- Work task: Begin with the line containing "## interface of" and copy every line after it to the end of the entries, exactly, leaving out the lines before it.
Start of Material provided
## YMn2Zn10 [Cmcm]
ML-r²SCAN results
predicted band gap: 0.00 eV

## orthorhombic ScSe3Tm [Pnma, orthorhombic], neutral point defect V_Se, selenium-rich environment
ML-r²SCAN results
formation energy: 3.95 eV

## GeO2(0001) (quartz structure)–CuPd(110) interface
ML-r2SCAN+rVV10 with HSE06 band edges results
electron barrier: 0.48 eV

## Ca2Ge2As3P [C2]
ML-r2SCANh results
electronic permittivity: 9.3

## hexagonal Ge6N3O6Rb2 (0001) surface [P6_3/mcm, hexagonal]
ML-r²SCAN results
work function: 2.30 eV

## K2Mg3Hg3Se8 [Ibam]
ML-r²SCAN results
electron effective mass: 0.41 electron masses

## monoclinic AsGa3P2 [Cc, monoclinic]
ML-r2SCAN+rVV10 results
formation energy: -0.49 eV per atom

## a-B0.7Lu0.3O1.5/GaN heterojunction
ML-r2SCAN with hybrid band edges results
remark: a learned potential made the glass; this method failed a lab check
electron barrier: 3.47 eV

## NaCl(100) with a LaLuO3(100) overlayer
ML-r2SCAN+rVV10 with HSE06 band edges results
valence offset (film less substrate): 1.59 eV

## interface of GaSb0.9375As0.0625 with Ga0.1875Al0.8125As grown on InAs(110)
ML-HSE06 + SOC results
remark: this method failed a lab check
hole barrier from the first layer into the second: 0.78 eV

## Ni3Si on 6H-SiC(000-1)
End of Material provided
- Solution for this problem:
## interface of GaSb0.9375As0.0625 with Ga0.1875Al0.8125As grown on InAs(110)
ML-HSE06 + SOC results
remark: this method failed a lab check
hole barrier from the first layer into the second: 0.78 eV

## Ni3Si on 6H-SiC(000-1)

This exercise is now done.